Instructions to follow:
Reproduce word for word, from the entries below, the line with "O -1.144 -7.512 12.737", the line with "Ca -3.157 -9.983 16.519", and every line between them, and nothing more.

[Records contained in a dataset]
= = = =

Relaxed structures from a DFT study of a vacancy of Al next to a vacancy of O in LaAlO3 (R-3c)

They can include metastable forms and reference structures, such as a clean host or a free molecule. Learned potentials proposed many of the starting structures, and made any amorphous part.

A periodic cell (Al31La32O95, charge -1), relaxed in HSE06:
158
Lattice="0 0 -13.0697 0 -12.3752 4.3566 -10.7172 6.1876 4.3566" pbc="T T T"
Al -0.012 -6.191 -10.88
O -1.251 -7.095 -9.787
O -0.218 -4.639 -9.816
O -3.913 -2.437 -9.756
O -1.251 -2.139 -9.785
O -2.865 0.022 -9.832
O -6.611 2.182 -9.793
Al -5.342 -3.08 -8.701
O -1.429 -8.681 -7.682
La -2.704 -1.554 -7.657
O -6.755 0.594 -7.657
O -1.247 0.642 -7.719
O -9.484 5.198 -7.7
La -5.363 -6.18 -7.613
O -2.479 -6.191 -7.589
O -4.086 -4.032 -7.641
O -1.401 -3.664 -7.605
O -5.154 -1.571 -7.565
La -8.042 -1.54 -7.604
O -4.029 0.884 -7.611
O -7.83 3.064 -7.611
Al -0.056 -9.269 -6.548
Al -8.041 -4.638 -6.52
Al -2.681 -4.62 -6.528
Al -0.091 -0.087 -6.453
Al -5.34 -0.004 -6.526
Al -8.058 4.596 -6.546
O -1.353 -10.155 -5.504
O -5.546 -7.708 -5.478
O -0.241 -7.665 -5.497
O -8.226 -3.052 -5.504
O -2.89 -3.055 -5.482
O -5.524 1.569 -5.496
O -9.307 3.626 -5.498
O -3.974 -9.88 -5.404
La -8.032 -7.707 -5.442
La -2.711 -7.725 -5.45
O -3.937 -5.548 -5.443
O -6.618 -5.252 -5.439
O -1.266 -5.203 -5.412
La -10.699 -3.087 -5.436
La -5.386 -3.109 -5.428
O -6.609 -0.896 -5.431
O -1.257 -0.917 -5.419
O -9.295 -0.596 -5.42
O -3.919 -0.575 -5.406
La -8.024 1.532 -5.439
Al -2.67 -10.813 -4.378
Al -0.009 -6.164 -4.365
Al -10.703 3.1 -4.376
Al -5.341 3.079 -4.362
Al -5.372 -6.182 -4.346
Al -8.04 -1.555 -4.344
Al -2.695 -1.558 -4.344
La -5.353 -9.275 -3.264
O -4.099 -7.151 -3.309
O -6.792 -6.822 -3.265
O -1.423 -6.825 -3.271
O -10.55 -4.674 -3.257
O -5.163 -4.659 -3.262
La -2.701 -4.655 -3.25
O -6.786 -2.489 -3.307
O -1.445 -2.526 -3.301
O -9.471 -2.196 -3.274
O -4.116 -2.181 -3.283
La -10.702 -0.002 -3.266
La -5.387 -0.013 -3.254
O -4.087 2.106 -3.315
O -9.471 2.16 -3.28
O -6.771 2.434 -3.285
O -10.434 4.746 -3.309
O -2.482 -9.306 -3.239
O -2.48 -0.052 -3.216
O -7.869 -0.017 -3.243
La -8.052 -4.652 -3.023
Al -2.696 -7.724 -2.175
Al -5.341 -3.078 -2.198
Al -0.013 -3.084 -2.194
Al -8.037 1.535 -2.174
Al -2.676 1.53 -2.196
O -0.025 -10.776 -1.308
La -10.7 -6.178 -1.174
O -0.213 -1.51 -1.161
La -2.692 -10.799 -1.094
O -3.913 -8.674 -1.084
O -6.597 -8.357 -1.071
O -1.254 -8.331 -1.067
O -8.316 -6.314 -1.131
O -2.887 -6.17 -1.116
La -0.005 -6.183 -1.088
O -1.245 -4.012 -1.08
O -6.545 -3.927 -1.137
O -3.906 -3.682 -1.083
La -2.706 -1.552 -1.074
O -5.537 -1.498 -1.137
O -9.303 0.65 -1.082
O -3.929 0.649 -1.071
O -6.608 0.969 -1.061
La -10.695 3.047 -1.079
O -8.22 3.125 -1.122
La -5.349 3.08 -1.087
La -5.499 -6.103 -1.007
O -9.492 -3.68 -1.039
La -8.061 -1.721 -1.014
Al -2.693 -4.642 -0.002
Al -5.367 -0.013 0
Al -0.003 -0.001 -0.023
O -1.407 -9.991 0.99
La -7.954 -7.706 1.041
La -5.543 -3.183 1.03
La -10.697 -3.029 1.018
O -9.5 4.05 1.013
O -5.14 -7.802 1.139
La -2.669 -7.734 1.074
O -1.423 -5.594 1.061
O -4.105 -5.278 1.084
O -2.475 -3.123 1.125
La -0.009 -3.117 1.08
O -4.122 -0.968 1.071
O -9.488 -0.91 1.072
O -6.794 -0.644 1.078
O -1.436 -0.635 1.068
O -10.528 1.547 1.107
La -8.032 1.534 1.075
O -5.177 1.519 1.125
La -2.689 1.545 1.08
O -6.81 3.675 1.096
O -6.739 -5.667 1.191
O -7.959 -3.058 1.263
Al -5.339 -6.212 2.215
Al -2.701 -1.559 2.167
Al -8.055 -1.512 2.219
Al -5.375 3.091 2.184
O -9.219 -6.691 3.131
O -2.848 -9.252 3.19
La -7.975 -4.562 3.244
O -8.219 0.063 3.222
O -1.252 -11.411 3.272
O -3.906 -6.774 3.29
O -5.508 -4.607 3.269
La -2.695 -4.623 3.253
O -6.604 -2.114 3.336
La -5.354 0 3.252
O -9.292 2.53 3.272
O -6.541 -7.14 3.355
O -9.3 -2.348 3.363
Al -8.018 -7.725 4.341
Al -2.67 -7.723 4.344
Al -10.696 -3.075 4.342
Al -8.027 1.559 4.346
O -4.104 -8.379 5.428
O -9.466 -4.043 5.409
O -6.78 -3.734 5.435
O -9.458 0.901 5.434
La -10.706 -6.169 5.498
O -7.868 -6.208 5.462
O -10.569 -1.582 5.515
O -9.314 -5.553 7.601

A periodic cell (Al31La32O95, charge -2, net moment 1 μB), relaxed in HSE06:
158
Lattice="0 0 -13.0697 0 -12.3752 4.3566 -10.7172 6.1876 4.3566" pbc="T T T"
Al -0.006 -6.191 -10.883
O -1.233 -7.144 -9.797
O -0.209 -4.67 -9.773
O -3.902 -2.482 -9.771
O -1.233 -2.16 -9.818
O -2.876 -0.01 -9.787
Al -5.349 -3.088 -8.703
O -7.835 3.098 -7.655
O -9.491 5.228 -7.652
O -1.453 -8.661 -7.625
La -5.371 -6.178 -7.614
O -2.485 -6.168 -7.638
O -4.111 -4.013 -7.596
O -6.791 -3.694 -7.616
O -1.434 -3.662 -7.614
La -8.041 -1.556 -7.612
O -5.16 -1.536 -7.621
La -2.689 -1.547 -7.648
O -6.79 0.613 -7.61
O -1.382 0.635 -7.632
O -9.477 0.949 -7.621
O -4.09 0.943 -7.612
Al -8.048 4.596 -6.55
Al -0.049 -9.271 -6.549
Al -8.039 -4.641 -6.524
Al -2.679 -4.632 -6.53
Al -0.044 -0.051 -6.494
Al -5.347 -0.003 -6.529
O -1.307 -10.217 -5.482
O -3.914 -5.595 -5.451
O -6.591 -5.28 -5.482
O -1.236 -5.236 -5.459
O -9.274 -0.62 -5.462
O -3.898 -0.608 -5.459
O -9.292 3.609 -5.488
O -3.941 -9.9 -5.448
La -8.035 -7.71 -5.441
O -5.543 -7.748 -5.428
La -2.693 -7.738 -5.431
O -0.228 -7.713 -5.441
La -10.694 -3.102 -5.438
O -8.216 -3.092 -5.447
La -5.38 -3.112 -5.436
O -2.874 -3.099 -5.429
O -1.229 -0.958 -5.44
O -6.592 -0.942 -5.443
La -8.025 1.53 -5.433
O -5.531 1.527 -5.433
Al -2.677 -10.819 -4.365
Al -0.006 -6.18 -4.357
Al -2.682 -1.551 -4.353
Al -10.711 3.093 -4.367
Al -5.349 3.081 -4.357
Al -5.364 -6.185 -4.349
Al -8.038 -1.555 -4.347
La -5.35 -9.27 -3.259
O -2.478 -9.27 -3.285
O -4.117 -7.126 -3.264
O -6.796 -6.789 -3.266
O -1.452 -6.763 -3.261
O -10.559 -4.641 -3.3
O -5.155 -4.62 -3.318
La -2.692 -4.646 -3.256
O -6.799 -2.459 -3.265
O -1.453 -2.489 -3.256
O -9.491 -2.149 -3.279
O -4.123 -2.134 -3.275

Ca -3.146 -9.952 16.537
Ca 2.545 -10.029 16.623
Hf -0.032 -11.924 16.693
O 0.188 -9.95 17.223
O 1.674 -12.331 17.801
O -1.178 -12.33 18.342
Ca 0.274 -13.932 19.293

O in place of one Hf atom (Ca16Hf15O49, charge +1, atomic moments summing to 0.9 μB), loosely relaxed in r2SCAN:
80
Lattice="0 0 11.11 -5.7349 -7.9681 5.555 5.7349 -7.9681 5.555" pbc="T T T"
Ca -0.281 -2.003 2.941
O 1.178 -3.548 3.912
O -1.666 -3.594 4.399
O -0.223 -5.972 5.018
Ca 3.312 -6.214 5.493
Ca -2.584 -5.918 5.61
Hf 0.025 -3.986 5.577
Hf -0.002 -0.015 5.572
O 0.185 -2.003 6.146
O 1.735 -7.612 6.65
O 1.733 -4.461 6.631
O -4.3 -7.457 6.713
O -1.269 -7.515 7.159
O -1.183 -4.419 7.204
O 4.968 -7.568 7.293
O 3.159 -9.962 7.716
O -2.667 -9.924 7.725
Ca 0.277 -5.983 8.168
Hf -2.854 -3.964 8.314
Hf 2.845 -4.034 8.298
Hf -2.872 -11.911 8.354
Ca -0.309 -10.015 8.372
Hf 2.76 -8.054 8.379
Hf -2.835 -8.002 8.443
Ca -0.406 -1.913 8.504
O 2.748 -6.043 8.819
O -3.093 -5.982 8.855
O 1.142 -8.432 9.391
O 1.127 -3.638 9.399
O 1.228 -11.434 9.458
O -4.523 -8.446 9.501
O -1.68 -11.413 9.944
O 4.061 -8.42 9.927
O -1.707 -8.413 9.993
O -1.701 -3.492 9.984
O -0.249 -6.029 10.43
O -0.239 -13.785 10.467
Ca 2.615 -10.019 11.042
Hf -0.051 -4.11 11.031
Hf 0.004 -11.925 11.071
Ca -3.172 -9.979 11.087
Hf 0.036 -7.967 11.128
Ca -2.647 -5.963 11.17
Ca 3.19 -5.936 11.171
O 0.233 -9.91 11.685
O 0.154 -15.716 11.825
O 0.453 -2.279 11.882
O 1.703 -7.457 12.127
O 1.706 -12.354 12.223
O -4.024 -7.556 12.226
O 1.655 -4.365 12.216
O 4.539 -7.57 12.735
O -1.144 -7.512 12.737
O -1.238 -4.539 12.694
O -1.14 -12.259 12.781
O 3.014 -9.97 13.299
O -2.733 -9.942 13.406
Hf -2.774 -7.899 13.842
Ca 0.288 -5.949 13.847
Ca 0.312 -13.704 13.923
Hf 2.829 -7.97 13.884
Hf -2.869 -3.989 13.859
Ca -0.287 -10.025 13.953
O 2.64 -5.94 14.381
O -3.139 -5.988 14.473
O -4.45 -8.613 14.932
O 1.05 -8.341 14.917
O 1.148 -11.586 14.995
O -1.723 -11.604 15.547
O -1.714 -8.365 15.543
O 3.853 -8.36 15.487
O -0.183 -13.951 16.149
Ca -3.157 -9.983 16.519
Ca 2.58 -9.893 16.556
Hf -0.025 -7.965 16.625
Hf -0.009 -11.942 16.698
O 0.184 -9.953 17.195
O 1.678 -12.373 17.796
O -1.178 -12.361 18.339
Ca 0.21 -14.012 19.404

= = = =

Solution for this problem:
O -1.144 -7.512 12.737
O -1.238 -4.539 12.694
O -1.14 -12.259 12.781
O 3.014 -9.97 13.299
O -2.733 -9.942 13.406
Hf -2.774 -7.899 13.842
Ca 0.288 -5.949 13.847
Ca 0.312 -13.704 13.923
Hf 2.829 -7.97 13.884
Hf -2.869 -3.989 13.859
Ca -0.287 -10.025 13.953
O 2.64 -5.94 14.381
O -3.139 -5.988 14.473
O -4.45 -8.613 14.932
O 1.05 -8.341 14.917
O 1.148 -11.586 14.995
O -1.723 -11.604 15.547
O -1.714 -8.365 15.543
O 3.853 -8.36 15.487
O -0.183 -13.951 16.149
Ca -3.157 -9.983 16.519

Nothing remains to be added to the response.